Within the entries below, the lines from the one with "N 4.676 6.591 11.253" through the one with "N 7.127 12.723 11.253" are to be set down exactly, both ends kept.

Data in this exercise START

B 6.229 7.056 11.252
B 3.778 7.527 11.253
N 11.403 7.527 11.252
B 1.326 7.999 11.253
N 8.952 7.999 11.252
N 6.501 8.471 11.252
B 10.314 8.471 11.252
N 4.05 8.943 11.253
B 7.863 8.942 11.252
N 1.599 9.414 11.253
B 5.412 9.414 11.253
B 2.961 9.886 11.253
N 10.586 9.886 11.252
B 0.509 10.358 11.253
N 8.136 10.358 11.252
N 5.684 10.829 11.253
B 9.497 10.829 11.252
N 3.233 11.301 11.253
B 7.046 11.301 11.253
N 0.782 11.773 11.253
B 4.595 11.773 11.253
B 2.144 12.245 11.253
N 9.77 12.245 11.252
N 7.319 12.717 11.253
B 11.131 12.717 11.253
N 4.867 13.188 11.253
B 8.68 13.188 11.252
N 2.416 13.66 11.253
B 6.229 13.66 11.253
B 3.778 14.132 11.253
N 11.403 14.132 11.252
B 1.327 14.604 11.252
N 8.953 14.603 11.252
N 6.501 15.075 11.252
B 10.314 15.075 11.252
N 4.05 15.547 11.252
B 7.863 15.547 11.252
N 1.599 16.018 11.252
B 5.412 16.019 11.252
B 2.961 16.49 11.252
N 10.586 16.49 11.252
B 0.51 16.962 11.252
N 8.135 16.962 11.253
N 5.684 17.433 11.252
B 9.497 17.434 11.253
N 3.233 17.905 11.252
B 7.046 17.906 11.253
N 0.782 18.377 11.253
B 4.595 18.377 11.252
B 2.144 18.849 11.252
N 9.769 18.849 11.253
N 7.318 19.32 11.253
B 11.131 19.321 11.253
N 4.867 19.792 11.253
B 8.68 19.793 11.253
B 11.426 0.872 14.514
N 1.349 1.344 14.527
B 8.976 1.343 14.535
N 10.337 1.815 14.508
B 10.609 3.228 14.538
B 5.707 10.778 14.531
N 7.068 11.25 14.545
N 4.618 11.721 14.525
B 4.89 13.136 14.538
N 6.251 13.607 14.548
N 11.155 19.269 14.531
N 8.704 19.74 14.549
B 2.438 0.4 14.561
N 6.253 0.4 14.601
N 3.8 0.872 14.592
B 6.525 1.814 14.595
B 4.072 2.286 14.6
N 7.887 2.286 14.568
B 1.621 2.757 14.551
N 5.435 2.758 14.62
N 2.982 3.23 14.593
N 0.532 3.701 14.555
B 8.158 3.7 14.584
B 5.707 4.172 14.627
N 9.52 4.172 14.573
B 3.256 4.644 14.617
N 7.069 4.644 14.624
B 0.805 5.115 14.6
N 4.617 5.117 14.639
N 2.166 5.588 14.623
B 9.791 5.587 14.609
B 7.341 6.059 14.621
N 11.153 6.059 14.63
B 4.89 6.532 14.62
N 8.703 6.532 14.628
B 2.439 7.003 14.624
N 6.252 7.005 14.616
N 3.801 7.476 14.614
B 11.426 7.475 14.638
N 1.35 7.947 14.634
B 8.975 7.947 14.622
B 6.524 8.419 14.582
N 10.336 8.419 14.641
B 4.074 8.89 14.58
N 7.885 8.892 14.596
B 1.622 9.362 14.617
N 5.435 9.363 14.553
N 2.984 9.834 14.588
B 10.609 9.834 14.633
N 0.533 10.306 14.628
B 8.157 10.306 14.584
N 9.519 10.778 14.623
B 3.256 11.25 14.559
B 0.806 11.721 14.615
N 2.167 12.192 14.585
B 9.791 12.194 14.619
B 7.34 12.665 14.558
N 11.154 12.664 14.636
N 8.701 13.136 14.602
B 2.44 13.608 14.587
N 3.801 14.079 14.566
B 11.427 14.08 14.631
N 1.35 14.551 14.622
B 8.974 14.552 14.613
B 6.524 15.023 14.583
N 10.337 15.024 14.637
B 4.073 15.494 14.591
N 7.885 15.495 14.607
B 1.622 15.967 14.612
N 5.434 15.966 14.599
N 2.984 16.438 14.61
B 10.61 16.44 14.611
N 0.533 16.911 14.605
B 8.159 16.91 14.603
B 5.707 17.382 14.612
N 9.521 17.383 14.593
B 3.256 17.854 14.603
N 7.07 17.853 14.607
B 0.805 18.326 14.567
N 4.618 18.325 14.616
N 2.166 18.798 14.575
B 9.793 18.797 14.553
B 7.342 19.268 14.586
B 4.89 19.74 14.606

A periodic cell (B126Mo25N126S52, net moment 4 μB), relaxed in HSE06+D3(BJ):
329
Lattice="11.4384 0 0 0 19.8119 0 0 0 16.3476" pbc="T T T"
S 5.574 0.278 1.545
S 2.502 1.024 1.544
S 10.86 1.779 1.543
S 7.778 2.558 1.546
S 4.705 3.325 1.546
S 1.625 4.04 1.536
S 9.984 4.807 1.54
S 6.918 5.622 1.548
S 6.058 8.666 1.542
S 8.201 10.992 1.54
S 5.151 11.722 1.541
S 10.387 13.283 1.536
S 7.325 14.024 1.54
S 4.253 14.767 1.545
S 1.175 15.529 1.545
S 9.527 16.3 1.543
S 6.45 17.052 1.544
S 3.375 17.803 1.544
S 0.298 18.562 1.545
S 8.653 19.328 1.544
S 3.829 6.378 1.552
S 0.755 7.098 1.613
S 9.162 7.915 1.563
S 2.918 9.409 1.628
S 11.284 10.223 1.609
S 2.057 12.471 1.552
Mo 0.742 0.52 3.08
Mo 9.098 1.287 3.08
Mo 6.019 2.054 3.08
Mo 2.949 2.794 3.08
Mo 11.303 3.546 3.08
Mo 8.222 4.333 3.08
Mo 5.154 5.104 3.08
Mo 2.074 5.797 3.08
Mo 10.453 6.555 3.079
Mo 7.378 7.398 3.08
Mo 4.314 8.152 3.08
Mo 9.528 9.757 3.079
Mo 6.462 10.452 3.08
Mo 3.407 11.224 3.08
Mo 0.262 12.027 3.079
Mo 8.638 12.764 3.08
Mo 5.578 13.506 3.08
Mo 2.494 14.258 3.08
Mo 10.845 15.043 3.08
Mo 7.77 15.791 3.08
Mo 4.694 16.54 3.08
Mo 1.617 17.298 3.08
Mo 9.973 18.066 3.08
Mo 6.894 18.824 3.08
Mo 3.818 19.575 3.08
S 0.755 7.098 4.546
S 2.918 9.409 4.531
S 11.284 10.223 4.55
S 5.574 0.278 4.614
S 2.502 1.024 4.616
S 10.86 1.779 4.617
S 7.778 2.558 4.613
S 4.705 3.325 4.613
S 1.625 4.04 4.623
S 9.984 4.807 4.619
S 6.918 5.622 4.611
S 3.829 6.378 4.607
S 9.162 7.915 4.596
S 6.058 8.666 4.618
S 8.201 10.992 4.619
S 5.151 11.722 4.618
S 2.057 12.471 4.607
S 10.388 13.282 4.623
S 7.325 14.024 4.619
S 4.253 14.767 4.614
S 1.175 15.529 4.614
S 9.527 16.3 4.617
S 6.45 17.052 4.616
S 3.375 17.804 4.615
S 0.298 18.562 4.615
S 8.653 19.328 4.615
B 2.225 0.458 7.9
N 3.588 0.929 7.923
B 11.211 0.93 7.926
N 1.135 1.401 7.9
B 3.86 2.344 7.925
B 1.407 2.816 7.892
N 2.77 3.287 7.891
B 10.394 3.288 7.93
N 0.317 3.76 7.89
B 5.493 4.23 7.932
N 9.304 4.231 7.935
B 3.042 4.703 7.884
N 6.854 4.702 7.938
B 0.59 5.175 7.878
N 4.404 5.174 7.896
N 1.953 5.647 7.871
B 9.578 5.646 7.9
B 7.126 6.117 7.9
N 10.939 6.118 7.882
B 4.675 6.59 7.891
N 8.488 6.59 7.889
B 2.225 7.063 7.893
N 6.037 7.062 7.885
N 3.587 7.535 7.899
B 11.213 7.534 7.897
N 1.136 8.006 7.913
B 8.762 8.005 7.885
B 6.309 8.478 7.886
N 10.124 8.477 7.904
B 3.858 8.95 7.919
N 7.672 8.949 7.88
B 1.408 9.421 7.943
N 5.22 9.421 7.908
B 10.396 9.892 7.923
B 7.944 10.364 7.892
B 5.492 10.836 7.916
N 9.306 10.835 7.91
N 6.854 11.308 7.894
N 4.402 11.78 7.948
B 9.579 12.25 7.916
B 7.127 12.723 7.89
N 10.94 12.722 7.949
B 4.675 13.194 7.928
N 8.489 13.194 7.887
N 6.036 13.666 7.893
N 3.585 14.137 7.937
B 11.212 14.137 7.93
N 1.135 14.608 7.939
B 8.761 14.609 7.887
B 6.309 15.081 7.887
N 10.123 15.081 7.899
B 3.858 15.552 7.907
N 7.672 15.554 7.88
B 1.407 16.023 7.906
N 5.22 16.025 7.894
N 2.769 16.496 7.897
B 10.395 16.497 7.9
N 0.318 16.968 7.894
B 7.944 16.969 7.909
B 5.494 17.44 7.913
N 9.306 17.441 7.915
B 3.042 17.911 7.894
N 6.855 17.913 7.934
B 0.59 18.384 7.896
N 4.404 18.383 7.915
N 1.952 18.855 7.888
B 9.577 18.856 7.941
N 10.939 19.328 7.922
B 4.677 19.798 7.942
N 6.038 0.458 7.984
B 8.76 1.402 7.987
B 6.31 1.873 7.987
N 10.121 1.874 7.958
N 7.671 2.345 8
N 5.221 2.815 7.959
B 7.943 3.759 7.962
N 2.769 9.893 7.953
N 0.319 10.364 7.958
B 3.041 11.308 7.968
B 0.591 11.778 7.97
N 1.952 12.251 7.987
B 2.224 13.665 7.958
B 7.127 19.327 7.972
N 8.489 19.799 7.984
N 2.224 0.458 11.254
B 6.037 0.458 11.253
B 3.586 0.93 11.253
N 11.212 0.93 11.254
B 1.135 1.402 11.253
N 8.761 1.402 11.253
N 6.31 1.874 11.253
B 10.123 1.873 11.253
N 3.858 2.345 11.253
B 7.671 2.345 11.253
N 1.407 2.817 11.253
B 5.22 2.817 11.253
B 2.769 3.289 11.253
N 10.395 3.289 11.253
B 0.318 3.76 11.253
N 7.944 3.761 11.253
N 5.493 4.232 11.253
B 9.306 4.232 11.253
N 3.042 4.704 11.253
B 6.855 4.704 11.253
N 0.591 5.176 11.253
B 4.403 5.175 11.253
B 1.952 5.647 11.253
N 9.578 5.647 11.253
N 7.127 6.119 11.253
B 10.94 6.119 11.253
N 4.676 6.591 11.253
B 8.489 6.591 11.253
N 2.225 7.062 11.253
B 6.037 7.062 11.253
B 3.586 7.534 11.253
N 11.212 7.534 11.253
B 1.135 8.006 11.253
N 8.761 8.006 11.253
N 6.31 8.477 11.253
B 10.123 8.477 11.253
N 3.859 8.949 11.253
B 7.671 8.949 11.253
N 1.407 9.421 11.253
B 5.22 9.421 11.253
B 2.769 9.892 11.253
N 10.395 9.893 11.253
B 0.318 10.364 11.253
N 7.944 10.364 11.253
N 5.493 10.836 11.253
B 9.306 10.836 11.253
N 3.042 11.308 11.253
B 6.854 11.307 11.253
N 0.59 11.779 11.253
B 4.403 11.779 11.253
B 1.952 12.251 11.253
N 9.578 12.251 11.253
N 7.127 12.723 11.253
B 10.94 12.723 11.253
N 4.676 13.195 11.253
B 8.489 13.194 11.253
N 2.225 13.666 11.253
B 6.037 13.666 11.253
B 3.586 14.138 11.253
N 11.212 14.138 11.253
B 1.135 14.61 11.253
N 8.761 14.61 11.254
N 6.31 15.081 11.254
B 10.123 15.081 11.253
N 3.859 15.553 11.253
B 7.672 15.553 11.254
N 1.408 16.025 11.254
B 5.22 16.025 11.254
B 2.769 16.497 11.254
N 10.395 16.496 11.254
B 0.318 16.968 11.254
N 7.944 16.968 11.254
N 5.493 17.44 11.254
B 9.306 17.44 11.254
N 3.042 17.912 11.254
B 6.855 17.912 11.254
N 0.591 18.383 11.254
B 4.403 18.383 11.254
B 1.952 18.855 11.254
N 9.578 18.855 11.254
N 7.127 19.327 11.254
B 10.94 19.327 11.254
N 4.675 19.798 11.253
B 8.489 19.798 11.254
N 6.038 0.458 14.523
B 8.76 1.402 14.52
B 6.31 1.873 14.52
N 10.121 1.873 14.549
N 7.671 2.345 14.507
N 5.221 2.815 14.548
B 7.942 3.759 14.545
N 0.319 10.364 14.548
B 3.04 11.308 14.539
B 0.591 11.778 14.537
N 1.951 12.25 14.52
B 2.223 13.665 14.549
B 7.127 19.327 14.535
N 8.488 19.799 14.524
B 2.225 0.458 14.607
N 3.587 0.929 14.584
B 11.21 0.93 14.581
N 1.134 1.401 14.607
B 3.859 2.344 14.582
B 1.407 2.816 14.615
N 2.769 3.287 14.616
B 10.393 3.288 14.577
N 0.317 3.759 14.616
B 5.492 4.23 14.575
N 9.304 4.231 14.572
B 3.042 4.703 14.622
N 6.854 4.702 14.569
B 0.59 5.175 14.629
N 4.403 5.174 14.611
N 1.952 5.647 14.636
B 9.577 5.646 14.607
B 7.126 6.117 14.607
N 10.939 6.118 14.625
B 4.675 6.59 14.616
N 8.488 6.59 14.618
B 2.224 7.063 14.614
N 6.037 7.062 14.622
N 3.586 7.534 14.608
B 11.212 7.534 14.61
N 1.135 8.006 14.593
B 8.761 8.005 14.621
B 6.309 8.478 14.621
N 10.123 8.477 14.603
B 3.858 8.95 14.588
N 7.671 8.949 14.627
B 1.407 9.421 14.563
N 5.22 9.421 14.598
N 2.769 9.893 14.553
B 10.396 9.892 14.584
B 7.944 10.364 14.615
B 5.491 10.836 14.591
N 9.306 10.835 14.596
N 6.853 11.308 14.613
N 4.402 11.78 14.559
B 9.579 12.25 14.591
B 7.126 12.723 14.617
N 10.94 12.722 14.558
B 4.674 13.194 14.579
N 8.489 13.194 14.62
N 6.036 13.666 14.614
N 3.585 14.137 14.57
B 11.212 14.136 14.577
N 1.134 14.608 14.569
B 8.761 14.609 14.62
B 6.309 15.081 14.62
N 10.122 15.081 14.608
B 3.858 15.552 14.6
N 7.671 15.553 14.627
B 1.407 16.023 14.601
N 5.22 16.025 14.613
N 2.768 16.495 14.61
B 10.394 16.497 14.607
N 0.317 16.968 14.613
B 7.944 16.969 14.598
B 5.493 17.44 14.594
N 9.305 17.441 14.592
B 3.042 17.911 14.613
N 6.855 17.913 14.573
B 0.59 18.384 14.611
N 4.404 18.383 14.591
N 1.952 18.855 14.619
B 9.577 18.856 14.566
N 10.938 19.328 14.585
B 4.677 19.798 14.565

Relaxed crystal structures

CsRbMoO4 (P3m1), relaxed in r2SCAN:
{"group": "P3m1", "cell": {"a": 6.522, "c": 8.441}, "sites": [["Cs", "1a", 0, 0, 0], ["Cs", "1b", "1/3", "2/3", 0.3368], ["Rb", "1a", 0, 0, 0.5], ["Rb", "1c", "2/3", "1/3", 0.6799], ["Mo", "1b", "1/3", "2/3", 0.7904], ["Mo", "1c", "2/3", "1/3", 0.2084], ["O", "1b", "1/3", "2/3", 0.9983], ["O", "1c", "2/3", "1/3", 0], ["O", "3d", 0.1863, 0.8137, 0.7162], ["O", "3d", 0.8134, 0.1866, 0.2832]]}

CsRbMoO4 (P-3m1), relaxed in r2SCAN:
{"group": "P-3m1", "cell": {"a": 6.473, "c": 8.421}, "sites": [["Rb", "1a", 0, 0, 0], ["Rb", "1b", 0, 0, 0.5], ["Cs", "2d", "1/3", "2/3", 0.3411], ["Mo", "2d", "1/3", "2/3", 0.7997], ["O", "2d", "1/3", "2/3", 0.0078], ["O", "6i", 0.1852, 0.8148, 0.725]]}

CsRbMg2H6 (Fm-3m), relaxed in r2SCAN:
{"group": "Fm-3m", "cell": {"a": 8.349}, "sites": [["Cs", "4a", 0, 0, 0], ["Rb", "4b", 0.5, 0.5, 0.5], ["Mg", "8c", 0.25, 0.25, 0.25], ["H", "24d", 0, 0.25, 0.25]]}

CsRbSeO4 (P-3m1), relaxed in r2SCAN:
{"group": "P-3m1", "cell": {"a": 6.383, "c": 8.243}, "sites": [["Rb", "1a", 0, 0, 0], ["Rb", "1b", 0, 0, 0.5], ["Cs", "2d", "1/3", "2/3", 0.3318], ["Se", "2d", "1/3", "2/3", 0.7892], ["O", "2d", "1/3", "2/3", 0.9869], ["O", "6i", 0.1933, 0.8067, 0.7173]]}

CsRbSeO4 (P3m1), relaxed in r2SCAN:
{"group": "P3m1", "cell": {"a": 6.413, "c": 8.245}, "sites": [["Cs", "1a", 0, 0, 0], ["Cs", "1b", "1/3", "2/3", 0.3274], ["Rb", "1a", 0, 0, 0.4993], ["Rb", "1c", "2/3", "1/3", 0.687], ["Se", "1b", "1/3", "2/3", 0.7797], ["Se", "1c", "2/3", "1/3", 0.2187], ["O", "1b", "1/3", "2/3", 0.9777], ["O", "1c", "2/3", "1/3", 0.0204], ["O", "3d", 0.1941, 0.8059, 0.7078], ["O", "3d", 0.8057, 0.1943, 0.2906]]}

CsRbSeO4 (P-3m1), relaxed in r2SCAN:
{"group": "P-3m1", "cell": {"a": 6.238, "c": 9.267}, "sites": [["Cs", "1a", 0, 0, 0], ["Cs", "1b", 0, 0, 0.5], ["Rb", "2d", "1/3", "2/3", 0.2598], ["Se", "2d", "1/3", "2/3", 0.7929], ["O", "2d", "1/3", "2/3", 0.9698], ["O", "6i", 0.1896, 0.8104, 0.7316]]}

CsRb2VO4 (I-42m), relaxed in r2SCAN:
{"group": "I-42m", "cell": {"a": 6.738, "c": 7.683}, "sites": [["V", "2a", 0, 0, 0], ["Cs", "2b", 0, 0, 0.5], ["Rb", "4d", 0, 0.5, 0.25], ["O", "8i", 0.1482, 0.1482, 0.1277]]}

CsRbWO4 (P-3m1), relaxed in r2SCAN:
{"group": "P-3m1", "cell": {"a": 6.48, "c": 9.026}, "sites": [["Cs", "1a", 0, 0, 0], ["Cs", "1b", 0, 0, 0.5], ["Rb", "2d", "1/3", "2/3", 0.293], ["W", "2d", "1/3", "2/3", 0.8019], ["O", "2d", "1/3", "2/3", 0.9984], ["O", "6i", 0.1844, 0.8156, 0.7331]]}

CsRbSeO4 (C2/m), relaxed in r2SCAN:
{"group": "C2/m", "cell": {"a": 13.109, "b": 6.19, "c": 8.257, "beta": 120.81}, "sites": [["Rb", "4i", 0.5359, 0, 0.2473], ["Cs", "4i", 0.8598, 0, 0.2571], ["Se", "4i", 0.1879, 0, 0.2225], ["O", "4i", 0.3353, 0, 0.3442], ["O", "4i", 0.1344, 0, 0.365], ["O", "8j", 0.1431, 0.2186, 0.089]]}

CsRbSeO4 (Cmcm), relaxed in r2SCAN:
{"group": "Cmcm", "cell": {"a": 6.39, "b": 10.985, "c": 8.64}, "sites": [["Cs", "4c", 0, 0.3149, 0.25], ["Rb", "4a", 0, 0, 0], ["Se", "4c", 0, 0.6592, 0.25], ["O", "8f", 0, 0.2532, 0.5955], ["O", "8g", 0.2108, 0.5714, 0.25]]}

Data in this exercise END

Output for this task.
N 4.676 6.591 11.253
B 8.489 6.591 11.253
N 2.225 7.062 11.253
B 6.037 7.062 11.253
B 3.586 7.534 11.253
N 11.212 7.534 11.253
B 1.135 8.006 11.253
N 8.761 8.006 11.253
N 6.31 8.477 11.253
B 10.123 8.477 11.253
N 3.859 8.949 11.253
B 7.671 8.949 11.253
N 1.407 9.421 11.253
B 5.22 9.421 11.253
B 2.769 9.892 11.253
N 10.395 9.893 11.253
B 0.318 10.364 11.253
N 7.944 10.364 11.253
N 5.493 10.836 11.253
B 9.306 10.836 11.253
N 3.042 11.308 11.253
B 6.854 11.307 11.253
N 0.59 11.779 11.253
B 4.403 11.779 11.253
B 1.952 12.251 11.253
N 9.578 12.251 11.253
N 7.127 12.723 11.253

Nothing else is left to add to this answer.